* _What you are asked to do_:
Under this line are the records; write out word for word the part that begins at the line containing "When ScY<sub>2</sub>N<sub>3</sub> [C2/m, monoclinic]" and ends at the line containing "We ran r2SCAN on Zr<sub>3</sub>MgN", and no more.

* _Data section_:
Simulation summary

When ScY<sub>2</sub>N<sub>3</sub> [C2/m, monoclinic] is calculated with r2SCAN, the total magnetic moment per atom is 0.00 μB per atom.
We ran r2SCAN on Zr<sub>3</sub>MgN [Pm-3m, cubic] and found that its total magnetic moment per atom is 0.00 μB per atom.
When ZnZr<sub>2</sub>As [P2<sub>1</sub>/m, monoclinic] is calculated with r2SCAN, the total magnetic moment per atom is 0.00 μB per atom.
We ran r2SCANh on NbTl<sub>3</sub>O<sub>4</sub> [P6<sub>3</sub>, hexagonal] and found that its total magnetic moment per atom is 0.00 μB per atom.
When CaLa2S4 [I-42d] is calculated with r2SCAN, the total magnetic moment per atom is 0.00 μB per atom.
When SnInPd<sub>3</sub> [Cmcm, orthorhombic] is calculated with r2SCAN, the total magnetic moment per atom is 0.00 μB per atom.
We ran r2SCAN on Sr3CaAu [Cm] (remark: the magnetic order is undecided) and found that its total magnetic moment per atom is 0.04 μB per atom.
When LaPbCsF<sub>6</sub> [I4mm, tetragonal] is calculated with PBE0, the total magnetic moment per atom is 0.00 μB per atom.
When In<sub>3</sub>TlSe<sub>4</sub> [I422, tetragonal] is calculated with r2SCAN+rVV10, the total magnetic moment per atom is 0.00 μB per atom.
We ran r2SCAN on Al2GeS [I-42d] and found that its total magnetic moment per atom is 0.00 μB per atom.
When Sn<sub>3</sub>GaSc<sub>2</sub> [I4<sub>1</sub>/amd, tetragonal] is calculated with r2SCAN, the total magnetic moment per atom is 0.00 μB per atom.
When Bi6MgO12 [R-3] is calculated with r2SCAN (remark: the magnetic order is undecided), the total magnetic moment per atom is 0.21 μB per atom.
We ran r2SCAN+rVV10 on ZnHg<sub>2</sub>Te<sub>3</sub> [Imm2, orthorhombic] and found that its total magnetic moment per atom is 0.00 μB per atom.
When double perovskite BiLuSr<sub>2</sub>O<sub>6</sub> is calculated with r2SCAN, the total magnetic moment per atom is 0.00 μB per atom.
When olivine-type MnCaSiO<sub>4</sub> is calculated with r2SCAN+U, the total magnetic moment per atom is 0.00 μB per atom.
We ran r2SCAN+rVV10 on Ba5In4Bi5 [P4nc] and found that its total magnetic moment per atom is 0.00 μB per atom.
When Fe4Zn [I4/m] is calculated with r2SCAN, the total magnetic moment per atom is 2.13 μB per atom.
When AlCo<sub>6</sub>Sc<sub>12</sub> [Im-3, cubic] is calculated with r2SCAN, the total magnetic moment per atom is 0.05 μB per atom.
We ran r2SCAN on CaGeF<sub>6</sub> [R-3, rhombohedral] and found that its total magnetic moment per atom is 0.00 μB per atom.
When LaCO [C2/m, monoclinic] is calculated with r2SCAN+rVV10, the total magnetic moment per atom is 0.00 μB per atom.
When Ta<sub>2</sub>La<sub>3</sub>N<sub>6</sub> [I4/mmm, tetragonal] is calculated with r2SCAN, the total magnetic moment per atom is 0.00 μB per atom.
We ran r2SCAN on ordered In<sub>0.5</sub>GaAl<sub>0.5</sub>O<sub>3</sub> [Pna2<sub>1</sub>, orthorhombic] and found that its total magnetic moment per atom is 0.00 μB per atom.
When ReScSi [Pnma, orthorhombic] is calculated with r2SCAN, the total magnetic moment per atom is 0.00 μB per atom.
We ran r2SCAN+U on CuV2(PO4)3 [C2] and found that its total magnetic moment per atom is 0.11 μB per atom.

* _Solution to the problem_:
When ScY<sub>2</sub>N<sub>3</sub> [C2/m, monoclinic] is calculated with r2SCAN, the total magnetic moment per atom is 0.00 μB per atom.
We ran r2SCAN on Zr<sub>3</sub>MgN [Pm-3m, cubic] and found that its total magnetic moment per atom is 0.00 μB per atom.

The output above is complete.